* [Work instruction]: Return, word for word, only the lines of the data below that lie between the line with "400 °C of 3.7." and the line with "gas-phase reaction CdMe2", those two lines included.

-- Supplied data follows --

Within a collision-limit estimate on ωB97M-V//PBE0-D3(BJ), the gas-phase reaction AgCl(py) → AgCl + pyridine (py: pyridine) (remark: not checked against measurements) is found to have a log10 of the upper limit to the high-pressure-limit rate constant (s⁻¹) at 200 °C of 4.0, a log10 of the upper limit to the high-pressure-limit rate constant (s⁻¹) at 300 °C of 6.4 and a log10 of the upper limit to the high-pressure-limit rate constant (s⁻¹) at 400 °C of 8.0.

the gas-phase reaction GaMe3(thf) → GaMe3 + THF (thf: tetrahydrofuran) was studied in a collision-limit estimate on r2SCAN-D4//PBE0-D3(BJ) (remark: not checked against measurements), where its log10 of the upper limit to the high-pressure-limit rate constant (s⁻¹) at 200 °C equals 11.6 and its log10 of the upper limit to the high-pressure-limit rate constant (s⁻¹) at 300 °C equals 12.7.

Within a collision-limit estimate on ωB97M-V//PBE0-D3(BJ), the gas-phase reaction YCl2(NEt2) → YCl2 + NEt2 (remark: not checked against measurements) is found to have a log10 of the upper limit to the high-pressure-limit rate constant (s⁻¹) at 200 °C of -22.0, a log10 of the upper limit to the high-pressure-limit rate constant (s⁻¹) at 300 °C of -14.8 and a log10 of the upper limit to the high-pressure-limit rate constant (s⁻¹) at 400 °C of -9.7.

the gas-phase reaction SbCl3(NH2Me) → SbCl3 + MeNH2 was studied in a collision-limit estimate on ωB97M-V//PBE0-D3(BJ) (remark: not checked against measurements), where its log10 of the upper limit to the high-pressure-limit rate constant (s⁻¹) at 200 °C equals 11.8 and its log10 of the upper limit to the high-pressure-limit rate constant (s⁻¹) at 300 °C equals 12.8.

the gas-phase reaction CoCp(cod) → CoCp + cod (cod: 1,5-cyclooctadiene) was studied in a collision-limit estimate on ωB97M(2)//PBE0-D3(BJ) (remark: not checked against measurements; far from the other functionals), where its log10 of the upper limit to the high-pressure-limit rate constant (s⁻¹) at 200 °C equals -27.9, its log10 of the upper limit to the high-pressure-limit rate constant (s⁻¹) at 300 °C equals -19.5 and its log10 of the upper limit to the high-pressure-limit rate constant (s⁻¹) at 400 °C equals -13.6.

Within a collision-limit estimate on ωB97M-V//PBE0-D3(BJ), the gas-phase reaction Zr(NMe2)3(OtBu) → Zr(NMe2)3 + OtBu (remark: not checked against measurements) is found to have a log10 of the upper limit to the high-pressure-limit rate constant (s⁻¹) at 200 °C of -35.5, a log10 of the upper limit to the high-pressure-limit rate constant (s⁻¹) at 300 °C of -25.8 and a log10 of the upper limit to the high-pressure-limit rate constant (s⁻¹) at 400 °C of -19.1.

Within a collision-limit estimate on ωB97M(2)//PBE0-D3(BJ), the gas-phase reaction SnH3Et → SnH3 + Et (remark: not checked against measurements) is found to have a log10 of the upper limit to the high-pressure-limit rate constant (s⁻¹) at 200 °C of -11.5, a log10 of the upper limit to the high-pressure-limit rate constant (s⁻¹) at 300 °C of -6.2 and a log10 of the upper limit to the high-pressure-limit rate constant (s⁻¹) at 400 °C of -2.5.

Within a collision-limit estimate on CCSD(T)//PBE0-D3(BJ), the gas-phase reaction Ag(OEt) → Ag + OEt (remark: not checked against measurements) is found to have a log10 of the upper limit to the high-pressure-limit rate constant (s⁻¹) at 200 °C of -4.1, a log10 of the upper limit to the high-pressure-limit rate constant (s⁻¹) at 300 °C of -0.5 and a log10 of the upper limit to the high-pressure-limit rate constant (s⁻¹) at 400 °C of 2.0.

Within a collision-limit estimate on CCSD(T)//PBE0-D3(BJ), the gas-phase reaction Zr(SiH3)(NMe2)3 → Zr(SiH3)(NMe2)2 + NMe2 (remark: not checked against measurements) is found to have a log10 of the upper limit to the high-pressure-limit rate constant (s⁻¹) at 200 °C of -23.5, a log10 of the upper limit to the high-pressure-limit rate constant (s⁻¹) at 300 °C of -15.8 and a log10 of the upper limit to the high-pressure-limit rate constant (s⁻¹) at 400 °C of -10.4.

Within a collision-limit estimate on ωB97M-V//PBE0-D3(BJ), the gas-phase reaction [Be(OEt)2]2 → 2 Be(OEt)2 (remark: not checked against measurements) is found to have a log10 of the upper limit to the high-pressure-limit rate constant (s⁻¹) at 200 °C of -4.9, a log10 of the upper limit to the high-pressure-limit rate constant (s⁻¹) at 300 °C of -0.4 and a log10 of the upper limit to the high-pressure-limit rate constant (s⁻¹) at 400 °C of 2.8.

Within a collision-limit estimate on ωB97M-V//PBE0-D3(BJ), the gas-phase reaction In(nPr)3 → In(nPr)2 + nPr (remark: not checked against measurements) is found to have a log10 of the upper limit to the high-pressure-limit rate constant (s⁻¹) at 200 °C of -7.0, a log10 of the upper limit to the high-pressure-limit rate constant (s⁻¹) at 300 °C of -2.1 and a log10 of the upper limit to the high-pressure-limit rate constant (s⁻¹) at 400 °C of 1.4.

Within a collision-limit estimate on ωB97M(2)//PBE0-D3(BJ), the gas-phase reaction Nb(SiH3)F4 → NbF4 + SiH3 (remark: not checked against measurements) is found to have a log10 of the upper limit to the high-pressure-limit rate constant (s⁻¹) at 200 °C of -2.1, a log10 of the upper limit to the high-pressure-limit rate constant (s⁻¹) at 300 °C of 1.3 and a log10 of the upper limit to the high-pressure-limit rate constant (s⁻¹) at 400 °C of 3.7.

the gas-phase reaction V(iPr)Cl3 → VCl3 + iPr was studied in a collision-limit estimate on CCSD(T)//PBE0-D3(BJ) (remark: not checked against measurements; the program warned about an electronic state), where its log10 of the upper limit to the high-pressure-limit rate constant (s⁻¹) at 200 °C equals -2.3, its log10 of the upper limit to the high-pressure-limit rate constant (s⁻¹) at 300 °C equals 1.5 and its log10 of the upper limit to the high-pressure-limit rate constant (s⁻¹) at 400 °C equals 4.1.

the gas-phase reaction Ti(GeH3)Cl3 → TiCl3 + GeH3 was studied in a collision-limit estimate on CCSD(T)//PBE0-D3(BJ) (remark: not checked against measurements), where its log10 of the upper limit to the high-pressure-limit rate constant (s⁻¹) at 200 °C equals -0.6, its log10 of the upper limit to the high-pressure-limit rate constant (s⁻¹) at 300 °C equals 2.7 and its log10 of the upper limit to the high-pressure-limit rate constant (s⁻¹) at 400 °C equals 5.0.

Within a collision-limit estimate on ωB97M(2)//PBE0-D3(BJ), the gas-phase reaction CdMe2 → CdMe + Me (remark: not checked against measurements) is found to have a log10 of the upper limit to the high-pressure-limit rate constant (s⁻¹) at 200 °C of -11.3, a log10 of the upper limit to the high-pressure-limit rate constant (s⁻¹) at 300 °C of -6.2 and a log10 of the upper limit to the high-pressure-limit rate constant (s⁻¹) at 400 °C of -2.5.

the gas-phase reaction TiBr(NMe2)3 → TiBr(NMe2)2 + NMe2 was studied in a collision-limit estimate on ωB97M(2)//PBE0-D3(BJ) (remark: not checked against measurements), where its log10 of the upper limit to the high-pressure-limit rate constant (s⁻¹) at 200 °C equals -17.6, its log10 of the upper limit to the high-pressure-limit rate constant (s⁻¹) at 300 °C equals -10.9 and its log10 of the upper limit to the high-pressure-limit rate constant (s⁻¹) at 400 °C equals -6.3.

-- Supplied data concluded --

* [Response]:
Within a collision-limit estimate on ωB97M(2)//PBE0-D3(BJ), the gas-phase reaction Nb(SiH3)F4 → NbF4 + SiH3 (remark: not checked against measurements) is found to have a log10 of the upper limit to the high-pressure-limit rate constant (s⁻¹) at 200 °C of -2.1, a log10 of the upper limit to the high-pressure-limit rate constant (s⁻¹) at 300 °C of 1.3 and a log10 of the upper limit to the high-pressure-limit rate constant (s⁻¹) at 400 °C of 3.7.

the gas-phase reaction V(iPr)Cl3 → VCl3 + iPr was studied in a collision-limit estimate on CCSD(T)//PBE0-D3(BJ) (remark: not checked against measurements; the program warned about an electronic state), where its log10 of the upper limit to the high-pressure-limit rate constant (s⁻¹) at 200 °C equals -2.3, its log10 of the upper limit to the high-pressure-limit rate constant (s⁻¹) at 300 °C equals 1.5 and its log10 of the upper limit to the high-pressure-limit rate constant (s⁻¹) at 400 °C equals 4.1.

the gas-phase reaction Ti(GeH3)Cl3 → TiCl3 + GeH3 was studied in a collision-limit estimate on CCSD(T)//PBE0-D3(BJ) (remark: not checked against measurements), where its log10 of the upper limit to the high-pressure-limit rate constant (s⁻¹) at 200 °C equals -0.6, its log10 of the upper limit to the high-pressure-limit rate constant (s⁻¹) at 300 °C equals 2.7 and its log10 of the upper limit to the high-pressure-limit rate constant (s⁻¹) at 400 °C equals 5.0.

Within a collision-limit estimate on ωB97M(2)//PBE0-D3(BJ), the gas-phase reaction CdMe2 → CdMe + Me (remark: not checked against measurements) is found to have a log10 of the upper limit to the high-pressure-limit rate constant (s⁻¹) at 200 °C of -11.3, a log10 of the upper limit to the high-pressure-limit rate constant (s⁻¹) at 300 °C of -6.2 and a log10 of the upper limit to the high-pressure-limit rate constant (s⁻¹) at 400 °C of -2.5.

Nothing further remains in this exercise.